## What this task involves
Look through the records below and collect all lines that hold the string "step".

## Given records
Computed values

Formula, Symmetry, Case, Method, Remark, Result
a free-standing (011) film of 8 cation layers cut from monoclinic (P21/c) HfO2, -, "at +3% biaxial strain, bare", r²SCAN+rVV10, not checked against measurements; the k-mesh can miss a band edge, average bulk-based EA of the two surfaces 1.75 eV
aqueous cleavage of the Si-O bond of Si(CH3)3-OSi(OH)3 (a cluster model of a silylated oxide or low-k film) by water (helped by NH3), -, "3 additional explicit water molecules, 1 M etchant, direct pathway without adduct formation", ωB97M-V/SMD//B3LYP-D4, this method missed its lab check, ΔG‡ component at 25 °C from the electronic energy in vacuum 61.3 kJ mol⁻¹; continuum solvation term of the activation Gibbs energy ΔG‡ at 25 °C -34.4 kJ mol⁻¹; ZPE correction to the activation free energy at 25 °C 5.4 kJ mol⁻¹; ΔH_therm contribution to ΔG‡(25 °C) -2.0 kJ mol⁻¹; -TΔS term in the Gibbs free energy barrier at 25 °C 59.7 kJ mol⁻¹
am-In2O3, -, "O atom (bonded to 3 In; 3.33 Å from the defect) at an O vacancy holding one H (charge +1; as H on metal; the missing O was bonded to 4 In; nearest metals In at 2.0 Å, In at 2.5 Å, In at 2.6 Å, In at 3.0 Å and In at 3.7 Å)", HSE06 on r²SCAN geometries, such values missed their lab check; a learned potential made the glass, ¹⁷O QCC (C_Q) 6.27 MHz
an interstitial N2 molecule in amorphous InGaZnO4 of low density (5.24 g/cm³), -, "at a site beside a void where it rests at charge 0 as an N2 molecule, with N bonded to no metal, and N bonded to Zn at 2.41 Å, Fermi level at the conduction band minimum, against N2 gas", hybrid DFT (HSE06), a learned potential made the glass; not checked against measurements; without dispersion; one site in one model, "defect formation energy, q = 0 0.05 eV"
BCl3(ads) on freestanding ML-MoS2, -, 0.72 intact molecules per nm², HSE06-D3//r²SCAN+rVV10, not checked against measurements, binding energy to the surface (negative if bound) -0.54 eV
gaseous MoOF3, -, name: trifluorooxomolybdenum, CCSD(T)//ωB97X-D3(BJ), not checked against measurements; a large triples correction, vertical ionisation energy (VIE) 9.65 eV
gaseous LaH2(OH)⁺, -, "doublet, rearranged, cation of: dihydrido(hydroxo)lanthanum", ωB97X-D3(BJ), -, La-H distance (min.) 2.554 Å; r(La-O) 2.071 Å
alpha-Al2O3, "R-3c, No. 167", "substitutional nitrogen on the oxygen site (N_{O}), uncharged, spin moment 1 μ_B per defect, 1e20 defects per cm³", r²SCAN + T-matrix and Boltzmann transport, this method missed its lab check; leaves out scattering by the defect's spin or reorientation, mean phonon-defect scattering rate τ⁻¹ at 2 THz from the force-constant perturbation V_K alone 0.034 ns⁻¹; mean phonon-defect scattering rate τ⁻¹ at 3 THz from the force-constant perturbation V_K alone 0.20 ns⁻¹; mean phonon-defect scattering rate τ⁻¹ at 4 THz from the force-constant perturbation V_K alone 0.75 ns⁻¹; mean phonon-defect scattering rate τ⁻¹ at 6 THz from the force-constant perturbation V_K alone 6.3 ns⁻¹; mean phonon-defect scattering rate τ⁻¹ at 8 THz from the force-constant perturbation V_K alone 23 ns⁻¹; mean phonon-defect scattering rate τ⁻¹ at 12 THz from the force-constant perturbation V_K alone 52 ns⁻¹
intermediate in the aqueous cleavage of the Si-N bond of Si(OH)3-NH2 (a cluster model of silicon nitride) by H3PO4, -, "3 further explicit waters, etchant at 1 mol/L, associative path; at this point: adduct", B3LYP-D4/C-PCM, -, Si–N distance to the leaving group 1.956 Å
Pt in place of one Nb atom 0.7 Å below the Si-terminated NbSi2(10-12) surface, -, -, RPBE on rescaled rev-vdW-DF2 geometries, the same calculation in rev-vdW-DF2 missed its lab check on pure metals, "substitution energy of Pt for Nb relative to bulk Pt and bulk Nb -0.05 eV; solute segregation energy (zero at the corresponding site 4.1 Å deep, negative where this site is more stable) -1.50 eV"
transformation of H2O plus SiH2(OH)(SiH2OH) into SiH2(OH)2 plus SiH3(OH) under aqueous conditions, -, "purely implicit solvation in pure water, undissociated molecules at 1 M", ωB97M-V/C-PCM//B3LYP-D4, checked against only a few measurements, reaction free energy at 25 °C -132.5 kJ mol⁻¹
amorphous SiO2 with a surface OH density of 4.1 nm⁻², -, "band of the antisymmetric deformation of CH3 bonded to Si (4 modes per cell) at the reacting site after the step O-H* + SiMe3Cl → O-SiMe2Cl* + CH4, 1.5 nm² per periodic cell", DFT-PBEsol, "such values missed their lab check in r2SCAN+rVV10; one small patch, and a learned potential made the glass; the product may have lower forms", intensity-weighted mean harmonic frequency 1376 1/cm
TiN(001)/a-HfO2/TiN(001) (+5.2 O/nm²), -, O atom (bonded to 1 Si at 1.66 Å and 2 Hf at 2.23 to 2.27 Å; bonded to the added Si; 2.0 Å into the amorphous HfO2 from the electrode's outer plane) at Si on Ti's site (0.9 Å outside the electrode's outer plane) in a stack, PBEsol ΔSCF on r²SCAN geometries, "atoms' shifts narrowly missed their lab check; one small model of the interface; the stack has a lower, rebuilt form; includes a wider rearrangement of the stack; atoms move off their sites", "O 1s core-level shift relative to the same atom in the defect-free structure 1.10 eV; initial-state O 1s binding energy shift relative to the same atom in the defect-free structure 0.19 eV; O 1s chemical shift due to final-state effects, relative to the same atom in the defect-free system 0.91 eV"
a free-standing (100) film of 6 cation layers cut from polar orthorhombic (Pca21) ZrO2, -, "polar axis c, with 2 × (O replaced by 2 F) on each face per 26 Å² cell", LDA on r²SCAN+rVV10 geometries, not checked against measurements, "γ_surf (mean of both faces, relative to the crystal and free HF and H2O at 0 K) -1.16 J/m^2; energy with respect to the bulk monoclinic (P21/c) phase and isolated HF and H2O molecules at 0 K -270.2 meV per cation; polymorph energy of the bulk from which the slab was cut, measured from the monoclinic (P21/c) bulk 40.1 meV per cation; ΔE_rxn per O exchanged for 2 F (clean-slab reference, HF consumed, H2O formed, negative if favored) -2.326 eV; absolute value of the vacuum-level discontinuity across the film 0.00 eV"
SiC, "P6_3mc, No. 186", "glide on (0001) with slip vector 1/3[2-1-10], 4H stacking, shuffle set, equibiaxially stretched by 2% in the plane", DFT (r2SCAN), not checked against measurements, unstable stacking fault energy γ_usf with relaxation only normal to the slip plane 4312 mJ/m²; position of the unstable stacking fault as a fraction of the slip vector (normal relaxation only) 0.5; τ_max (relaxed only along the normal) 44.26 GPa
an isolated pair of neutral N and Ni atoms, -, "lowest electronic state found, head-on collision, by centre-of-mass energy", scalar-relativistic ωB97M-V, not checked against measurements, classical turning point at 1 eV 1.280 Å; classical turning point at 3 eV 1.217 Å; classical turning point at 10 eV 1.088 Å; classical turning point at 30 eV 0.919 Å; classical turning point at 100 eV 0.710 Å; classical turning point at 300 eV 0.538 Å
gaseous ZrBr2, -, name: zirconium dibromide, ωB97M-V//ωB97X-D3(BJ), "the singlet is spin-contaminated, so the true gap is probably about twice this", ΔE_elec(singlet − triplet) 0.08 eV
bare (110) face of molybdenum, -, "reaction MoO2Cl2 → MoOCl2* + O* at a full inhibitor layer of methanethiol (bound by MeSH → CH3S* + ½ H2; 7.8 per nm²), less one molecule per cell,, in-plane cell area 1.54 nm²", r²SCAN+rVV10, "the inhibitors move aside, over an unknown barrier", "TS Mo···O distance, shorter reacting contact 1.96 Å; longer of the two reacting Mo-O distances at the TS 2.43 Å"
adsorbed CH3OH on ε-TaN(10-11) (N termination), -, -, rev-vdW-DF2, -, ΔZPE_ads 0.06 eV; q_ads (Bader) 0.01 e; work function shift on adsorption at 1 adsorbate per 1.12 nm² -0.71 eV; largest harmonic frequency of the adsorbed species 3343 1/cm
Al2SiO5 in non-crystalline form, -, "reaction Si-O + H2O → Si-OH + H-O of one molecule with one Si-O bond, one scissile bond (1.57 Å, chosen for a low TS), attacked Si center bound to 4 O, leaving-group O to 1 Si and 1 Al at 147° to the scissile bond", PBE0-D3(BJ) on r²SCAN+rVV10 geometries, the same calculation in r2SCAN+rVV10 missed its lab check on reaction energies; a learned potential made the glass; other bonds change too; the search is unsure in glasses with a metal; the attacked bond doesn't fully break, "net reaction energy E_rxn (reference: molecule in vacuum and empty glass matrix, negative values favorable) -0.42 eV"
gas-phase electron-impact dissociative ionization ZnCl2(AsH3) + e⁻ → Cl⁺ + ZnCl(AsH3) + 2e⁻, -, -, B2GP-PLYP-D3(BJ)//ωB97X-D3(BJ), not checked against measurements, "E_th (thermochemical, 0 K) 17.35 eV"
Co(cyclo[C(CHCH3)CHCHCHCH])(EtCp) adsorbed on Si-terminated CoSi2(111), -, -, rev-vdW-DF2, -, q_ads (Bader) -0.05 e; work function shift on adsorption at 1 adsorbate per 1.49 nm² -1.87 eV; largest harmonic frequency of the adsorbed species 3154 1/cm
gaseous Nb(NH2), -, name: amidoniobium, ωB97M-V//ωB97X-D3(BJ), -, Nb 5s weight in the excess-electron MO of the relaxed anion 86 %; proportion of the added electron's orbital lying outside the occupied shells of the free atoms at the optimized anion geometry 10 %; RMS radius of the excess-electron orbital in the relaxed anion 2.9 Å
"Mo adatom on freestanding h-BN (monolayer) with a four-atom pore, made by removing one N and its three neighbours, with all 6 rim atoms replaced by O", -, -, RPBE on r²SCAN+rVV10 geometries, the same calculation in r2SCAN+rVV10 missed its lab check, depth of the deepest binding site below the free-atom energy (positive if bound) -0.19 eV; energy at the most stable site relative to an adatom on the pristine sheet 0.06 eV
gaseous P(CF3), -, name: (trifluoromethyl)phosphorus, binary-encounter-Bethe (BEB) theory on Hartree-Fock orbitals with an ωB97M-V threshold, not checked against measurements, electron-impact ionisation rate coefficient for Maxwellian electrons at kT = 2 eV 1.3e-16 m³/s; electron-impact ionisation rate coefficient for Maxwellian electrons at kT = 3 eV 1.1e-15 m³/s; electron-impact ionisation rate coefficient for Maxwellian electrons at kT = 5 eV 7.1e-15 m³/s; electron-impact ionisation rate coefficient for Maxwellian electrons at kT = 10 eV 4e-14 m³/s
Mo(CO)2(PF3)⁺ → Mo(CO)2⁺ + PF3 (gas phase), -, -, ωB97M-V//ωB97X-D3(BJ), not checked against measurements; far from the other functionals, energy of dissociation at 0 K 1.15 eV
BaAl2Ge2, I4/mmm, r2SCAN structure, LAK, -, G/A (ballistic) across (001) 0.123 ×10¹⁵ S/m²; G/A (ballistic) across (100) 0.143 ×10¹⁵ S/m²; G/A (ballistic) across (110) 0.137 ×10¹⁵ S/m²; G/A (ballistic) across (101) 0.143 ×10¹⁵ S/m²; G/A (ballistic) across (111) 0.138 ×10¹⁵ S/m²
bare (100) face of copper, -, "reaction BuSH → SH* + C4H9* (BuSH = butanethiol), in-plane cell area 1.01 nm²", r²SCAN+rVV10, -, C–S separation at the saddle point for the bond that breaks 2.53 Å; minimum possible magnitude of the transition state's imaginary frequency 231 1/cm
reaction of [Ru(OH)4(H2O)2] with HF in water to give [RuF(OH)3(H2O)2] and H2O, -, -, ωB97M-V/SMD//B3LYP-D4 with 12 explicit outer waters, "not checked against measurements, and ωB97M-V/SMD's mean absolute error on binding constants is 1.8 log units", decimal logarithm of the equilibrium constant K at 25 °C 2.5; standard-state reaction Gibbs free energy (25 °C) -14.2 kJ mol⁻¹
Si2N2O, Cmc21, "vacancy of O next to interstitial H, charge -2, spin 1/2, about C1 symmetry, nucleus: Si with 1 O at 1.65 Å and 3 N at 1.69 to 1.76 Å, 3.4 Å from the atom with the most spin", DD-PBE0 on HSE06 geometries, the isotropic part lacks core polarization, isotropic HFCC of ²⁹Si -38.6 MHz; axial spin-dipolar term b of the ²⁹Si A-tensor (A∥ = a_iso + 2b) -1.36 MHz
gaseous AlMe3(NHMe2), -, name: (dimethylamine)trimethylaluminium, PBE0-D3(BJ)//ωB97X-D3(BJ), not checked against measurements, vertical ionisation energy (VIE) 8.58 eV; adiabatic ionization energy (AIE) 7.71 eV
bond-breaking step CH3CHCH2* → CH2CHCH2* + hydrogen adatom on rhodium (111) with a preadsorbed CO density of 9.9 nm⁻², -, slab cell with a surface area of 1.01 nm², optB88-vdW//rev-vdW-DF2, the same calculation in rev-vdW-DF2 missed its lab check on clean surfaces' barriers; any barrier to entering the layer is left out, transition-state energy relative to the gas-phase reactant 0.10 eV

## Finished task
amorphous SiO2 with a surface OH density of 4.1 nm⁻², -, "band of the antisymmetric deformation of CH3 bonded to Si (4 modes per cell) at the reacting site after the step O-H* + SiMe3Cl → O-SiMe2Cl* + CH4, 1.5 nm² per periodic cell", DFT-PBEsol, "such values missed their lab check in r2SCAN+rVV10; one small patch, and a learned potential made the glass; the product may have lower forms", intensity-weighted mean harmonic frequency 1376 1/cm
bond-breaking step CH3CHCH2* → CH2CHCH2* + hydrogen adatom on rhodium (111) with a preadsorbed CO density of 9.9 nm⁻², -, slab cell with a surface area of 1.01 nm², optB88-vdW//rev-vdW-DF2, the same calculation in rev-vdW-DF2 missed its lab check on clean surfaces' barriers; any barrier to entering the layer is left out, transition-state energy relative to the gas-phase reactant 0.10 eV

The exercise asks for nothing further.